• **TASK STATEMENT**: Copy, word for word, the lines of the entries below between the one with "Ca5P2.4As0.6O12F | 40, 94, 527, -3.22, 110" and the one with "ML-DFT-r2SCAN predicts that", inclusive, and leave out everything else.
[[ INFORMATION SHOWN, beginning ]]
Q: What does ML-r2SCAN+rVV10 give for ZrGeSe3Te in Cmc21?
A: The elastic constant (C12) is 12 GPa.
Estimates, from a fitted model

For each compound: ML-estimated C44 [GPa]; ML-estimated bulk modulus K [GPa]; ML-estimated θ_D [K]; ML-estimated formation enthalpy per atom [eV/atom]; ML-estimated polycrystalline Young's modulus [GPa]
Ca5P2.4As0.6O12F | 40, 94, 527, -3.22, 110
rubidium orthoborate (Rb3BO3) | 8, 33.5, 210, -2.14, 29
CrAl4SiB2 | 90, 128, 646, -0.18, 220
Mn0.1V0.9C | 180, 271, 846, -0.46, 420
GaSi2 | 45, 78, 420, 0.00, 110
SrLa2F8 | 33, 84, 351, -4.40, 100
SnBe2O4 | 100, 194, 670, -2.58, 260
CeNi4Al | 68, 141, 371, -0.52, 170
Mg0.585Cu1.92N0.3O0.195 | 57, 119, 350, -0.27, 140
Cl5Pb2Rb | 10, 18.6, 147, -1.50, 24
BiN | 40, 76, 239, 0.37, 120
K3Na5Cr2IrO12 | 21, 40.6, 311, -1.82, 50
TaTiCr | 58, 178, 334, -0.06, 170
Ti0.97Nb0.03B1.97 | 260, 251, 1188, -1.10, 575
CsBa3SrAl3F18 | 23, 44.6, 306, -4.02, 60
Zr0.651Hf0.279Se2 | 12, 35.8, 208, -1.47, 55
TiNbPd | 55, 167, 304, -0.36, 150
Dy2Zr2O7 | 90, 169, 517, -3.83, 230
Ga3Ni2As3S14 | 13, 27.4, 252, -0.45, 46
MgP2 | 28, 51, 412, -0.53, 68
MgZn1.92Ag0.08 | 29, 64, 337, -0.14, 90
Na9Sc2Br15 | 10, 16.8, 180, -1.88, 22
LaCu | 17, 47.5, 170, -0.15, 40
Fe0.78Mn0.22 | 130, 138, 435, 0.01, 210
ML-DFT-r2SCAN predicts that a-W7Ni3 (remark: a learned potential made the glass; the modulus is about 15% above a fully relaxed glass's) has a Young modulus of 206 GPa.

ML-DFT-r2SCAN gives non-crystalline W-Si-Mg (42 at.% Si and 15 at.% Mg, balance W) (remark: a learned potential made the glass; the modulus is about 15% above a fully relaxed glass's) a Young modulus of 171 GPa.

ML-r2SCAN+rVV10 predicts that non-crystalline Si-Al (23 at.% Al, balance Si, density 2.377 g/cm³) (remark: a learned potential made the glass) has a Young modulus of 115 GPa.

ML-r2SCAN+rVV10 predicts that non-crystalline Se-Ga-As-Te (18 at.% Ga, 5 at.% As and 4 at.% Te, balance Se) (remark: a learned potential made the glass) has a Young modulus of 19.0 GPa.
[[ INFORMATION SHOWN, end ]]
• **EXERCISE SOLUTION**:
Ca5P2.4As0.6O12F | 40, 94, 527, -3.22, 110
rubidium orthoborate (Rb3BO3) | 8, 33.5, 210, -2.14, 29
CrAl4SiB2 | 90, 128, 646, -0.18, 220
Mn0.1V0.9C | 180, 271, 846, -0.46, 420
GaSi2 | 45, 78, 420, 0.00, 110
SrLa2F8 | 33, 84, 351, -4.40, 100
SnBe2O4 | 100, 194, 670, -2.58, 260
CeNi4Al | 68, 141, 371, -0.52, 170
Mg0.585Cu1.92N0.3O0.195 | 57, 119, 350, -0.27, 140
Cl5Pb2Rb | 10, 18.6, 147, -1.50, 24
BiN | 40, 76, 239, 0.37, 120
K3Na5Cr2IrO12 | 21, 40.6, 311, -1.82, 50
TaTiCr | 58, 178, 334, -0.06, 170
Ti0.97Nb0.03B1.97 | 260, 251, 1188, -1.10, 575
CsBa3SrAl3F18 | 23, 44.6, 306, -4.02, 60
Zr0.651Hf0.279Se2 | 12, 35.8, 208, -1.47, 55
TiNbPd | 55, 167, 304, -0.36, 150
Dy2Zr2O7 | 90, 169, 517, -3.83, 230
Ga3Ni2As3S14 | 13, 27.4, 252, -0.45, 46
MgP2 | 28, 51, 412, -0.53, 68
MgZn1.92Ag0.08 | 29, 64, 337, -0.14, 90
Na9Sc2Br15 | 10, 16.8, 180, -1.88, 22
LaCu | 17, 47.5, 170, -0.15, 40
Fe0.78Mn0.22 | 130, 138, 435, 0.01, 210
ML-DFT-r2SCAN predicts that a-W7Ni3 (remark: a learned potential made the glass; the modulus is about 15% above a fully relaxed glass's) has a Young modulus of 206 GPa.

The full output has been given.